• _WORK TO BE COMPLETED_:
Under this task are some entries; return every one of them exactly.

Dataset excerpts
::::
Crystal, Symmetry, Case, Functional, Remark, Result
Cd2Zn5S7, #8, "antimony incorporated on the cadmium sublattice (site 1 of 2), 1 in 4", r²SCAN50, -, calculated gap between the highest occupied and lowest unoccupied levels 3.763 eV; total spin moment per cell 1 Bohr magnetons; largest local spin magnetic moment μ_spin 0.545 Bohr magnetons
YSnF7, #4, "erbium incorporated on the yttrium sublattice, 1 in 4", hybrid DFT (HSE06), -, calculated gap between the highest occupied and lowest unoccupied levels 7.270 eV; total spin moment per cell 3 Bohr magnetons; largest local spin magnetic moment μ_spin 2.961 Bohr magnetons
Mg6ZrS8, #139, "phosphorus incorporated on the sulfur sublattice (6-fold site), 1 in 16", HLE16, -, calculated gap between the highest occupied and lowest unoccupied levels 0.000 eV
InAlTe3, #9, "germanium incorporated on the aluminum sublattice, 1 in 6", r²SCAN+D3(BJ)-ATM, -, calculated gap between the highest occupied and lowest unoccupied levels 0.000 eV
BaTb2PdO5, #127, -, B3LYP, -, calculated gap between the highest occupied and lowest unoccupied levels 4.116 eV; largest local spin magnetic moment μ_spin 5.869 Bohr magnetons
Rb2Ag4S3, #12, "selenium incorporated on the sulfur sublattice (site 2 of 3), 1 in 12", DFT-LDA, -, calculated gap between the highest occupied and lowest unoccupied levels 0.058 eV
Sc7AlN8, Pmmm, -, SOGGA, -, calculated gap between the highest occupied and lowest unoccupied levels 0.000 eV
K2BaCuN6O12, #69, "neutral missing potassium atom, 44-atom cell", hybrid DFT (HSE06), -, calculated gap between the highest occupied and lowest unoccupied levels 0.000 eV; total spin moment per cell 3 Bohr magnetons; largest local spin magnetic moment μ_spin 0.722 Bohr magnetons
ZrTi2Sn2S10, #156, "bromine incorporated on the sulfur sublattice (site 6 of 10), 1 in 30", HSE06+D3(BJ), -, calculated gap between the highest occupied and lowest unoccupied levels 0.000 eV
Hf4S3Se4Te, Pm, "neutral Li interstitial, 24-atom cell", DFT (PBEsol), -, calculated gap between the highest occupied and lowest unoccupied levels 0.000 eV
Li2VGeO5, #129, "lead incorporated on the germanium sublattice, 1 in 4", HSEsol, -, calculated gap between the highest occupied and lowest unoccupied levels 2.192 eV; total spin moment per cell 2 Bohr magnetons; largest local spin magnetic moment μ_spin 0.774 Bohr magnetons
CdHg2SeTe2, Cm, -, vdW-DF3-opt1, -, calculated gap between the highest occupied and lowest unoccupied levels 0.000 eV
In2AlBSb4, #25, "gallium incorporated on the indium sublattice, 1 in 8", OFR2, -, calculated gap between the highest occupied and lowest unoccupied levels 0.088 eV
Ba3In2O5Se, #123, "bismuth incorporated on the selenium sublattice, 1 in 4", B3PW91, "doubtful: the step to a band edge, which was taken from another method's bands, may not hold here", calculated gap between the highest occupied and lowest unoccupied levels 0.000 eV
InAl5N6, #156, "neutral missing indium atom, 48-atom cell", hybrid DFT (HSE06), -, calculated gap between the highest occupied and lowest unoccupied levels 0.000 eV
kesterite copper zinc tin selenide, #82, -, HSE12, -, calculated gap between the highest occupied and lowest unoccupied levels 1.127 eV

[SevenNet-0+D3(BJ) (machine-learned potential)] tetragonal F1 La1 Te1 (#129), (100) surface, 10.6 Å film: surface formation energy = 0.85 J/m^2
[DFT-PBE] tetragonal Cu3 Fe1 (#123), (110) surface, 7.2 Å film: surface formation energy = 1.67 J/m^2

First-principles data

## ordered W$_{0.5}$Mo$_{0.5}$S$_{1.25}$Se$_{0.75}$ (space group Cm), free-standing 2D crystal, 2 monolayers
LDA results
remark: doubtful
conduction band minimum below the vacuum level: 4.09 eV

## InAlAsSb (space group P3m1), (11-20) surface, 8.6 Å film
HSEsol results
conduction band minimum below the vacuum level: 3.69 eV

## ordered Ge$_{0.5}$SiSn$_{0.5}$C (11$\bar{2}$0) surface (space group P3m1), 5.3 Å thick
r2SCAN+D3(BJ)-ATM results
conduction band minimum below the vacuum level: 4.52 eV

## zirconium germanate (100) surface (space group C2/m), 11.2 Å thick
PBEsol results
conduction band minimum below the vacuum level: 3.39 eV

## GeSiCSn (11$\bar{2}$0) surface (space group P3m1), 3.8 Å thick
PBE+D3(BJ) results
conduction band minimum below the vacuum level: 3.99 eV

## Cd$_{2}$ZnTe$_{3}$ (010) surface (space group Imm2), 13.5 Å thick
RPBE results
conduction band minimum below the vacuum level: 3.77 eV

## AuScO$_{2}$ (10$\bar{1}$0) surface (space group P6$_{3}$/mmc), 8.4 Å thick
::::
• _WRITTEN SOLUTION_:
Crystal, Symmetry, Case, Functional, Remark, Result
Cd2Zn5S7, #8, "antimony incorporated on the cadmium sublattice (site 1 of 2), 1 in 4", r²SCAN50, -, calculated gap between the highest occupied and lowest unoccupied levels 3.763 eV; total spin moment per cell 1 Bohr magnetons; largest local spin magnetic moment μ_spin 0.545 Bohr magnetons
YSnF7, #4, "erbium incorporated on the yttrium sublattice, 1 in 4", hybrid DFT (HSE06), -, calculated gap between the highest occupied and lowest unoccupied levels 7.270 eV; total spin moment per cell 3 Bohr magnetons; largest local spin magnetic moment μ_spin 2.961 Bohr magnetons
Mg6ZrS8, #139, "phosphorus incorporated on the sulfur sublattice (6-fold site), 1 in 16", HLE16, -, calculated gap between the highest occupied and lowest unoccupied levels 0.000 eV
InAlTe3, #9, "germanium incorporated on the aluminum sublattice, 1 in 6", r²SCAN+D3(BJ)-ATM, -, calculated gap between the highest occupied and lowest unoccupied levels 0.000 eV
BaTb2PdO5, #127, -, B3LYP, -, calculated gap between the highest occupied and lowest unoccupied levels 4.116 eV; largest local spin magnetic moment μ_spin 5.869 Bohr magnetons
Rb2Ag4S3, #12, "selenium incorporated on the sulfur sublattice (site 2 of 3), 1 in 12", DFT-LDA, -, calculated gap between the highest occupied and lowest unoccupied levels 0.058 eV
Sc7AlN8, Pmmm, -, SOGGA, -, calculated gap between the highest occupied and lowest unoccupied levels 0.000 eV
K2BaCuN6O12, #69, "neutral missing potassium atom, 44-atom cell", hybrid DFT (HSE06), -, calculated gap between the highest occupied and lowest unoccupied levels 0.000 eV; total spin moment per cell 3 Bohr magnetons; largest local spin magnetic moment μ_spin 0.722 Bohr magnetons
ZrTi2Sn2S10, #156, "bromine incorporated on the sulfur sublattice (site 6 of 10), 1 in 30", HSE06+D3(BJ), -, calculated gap between the highest occupied and lowest unoccupied levels 0.000 eV
Hf4S3Se4Te, Pm, "neutral Li interstitial, 24-atom cell", DFT (PBEsol), -, calculated gap between the highest occupied and lowest unoccupied levels 0.000 eV
Li2VGeO5, #129, "lead incorporated on the germanium sublattice, 1 in 4", HSEsol, -, calculated gap between the highest occupied and lowest unoccupied levels 2.192 eV; total spin moment per cell 2 Bohr magnetons; largest local spin magnetic moment μ_spin 0.774 Bohr magnetons
CdHg2SeTe2, Cm, -, vdW-DF3-opt1, -, calculated gap between the highest occupied and lowest unoccupied levels 0.000 eV
In2AlBSb4, #25, "gallium incorporated on the indium sublattice, 1 in 8", OFR2, -, calculated gap between the highest occupied and lowest unoccupied levels 0.088 eV
Ba3In2O5Se, #123, "bismuth incorporated on the selenium sublattice, 1 in 4", B3PW91, "doubtful: the step to a band edge, which was taken from another method's bands, may not hold here", calculated gap between the highest occupied and lowest unoccupied levels 0.000 eV
InAl5N6, #156, "neutral missing indium atom, 48-atom cell", hybrid DFT (HSE06), -, calculated gap between the highest occupied and lowest unoccupied levels 0.000 eV
kesterite copper zinc tin selenide, #82, -, HSE12, -, calculated gap between the highest occupied and lowest unoccupied levels 1.127 eV

[SevenNet-0+D3(BJ) (machine-learned potential)] tetragonal F1 La1 Te1 (#129), (100) surface, 10.6 Å film: surface formation energy = 0.85 J/m^2
[DFT-PBE] tetragonal Cu3 Fe1 (#123), (110) surface, 7.2 Å film: surface formation energy = 1.67 J/m^2

First-principles data

## ordered W$_{0.5}$Mo$_{0.5}$S$_{1.25}$Se$_{0.75}$ (space group Cm), free-standing 2D crystal, 2 monolayers
LDA results
remark: doubtful
conduction band minimum below the vacuum level: 4.09 eV

## InAlAsSb (space group P3m1), (11-20) surface, 8.6 Å film
HSEsol results
conduction band minimum below the vacuum level: 3.69 eV

## ordered Ge$_{0.5}$SiSn$_{0.5}$C (11$\bar{2}$0) surface (space group P3m1), 5.3 Å thick
r2SCAN+D3(BJ)-ATM results
conduction band minimum below the vacuum level: 4.52 eV

## zirconium germanate (100) surface (space group C2/m), 11.2 Å thick
PBEsol results
conduction band minimum below the vacuum level: 3.39 eV

## GeSiCSn (11$\bar{2}$0) surface (space group P3m1), 3.8 Å thick
PBE+D3(BJ) results
conduction band minimum below the vacuum level: 3.99 eV

## Cd$_{2}$ZnTe$_{3}$ (010) surface (space group Imm2), 13.5 Å thick
RPBE results
conduction band minimum below the vacuum level: 3.77 eV

## AuScO$_{2}$ (10$\bar{1}$0) surface (space group P6$_{3}$/mmc), 8.4 Å thick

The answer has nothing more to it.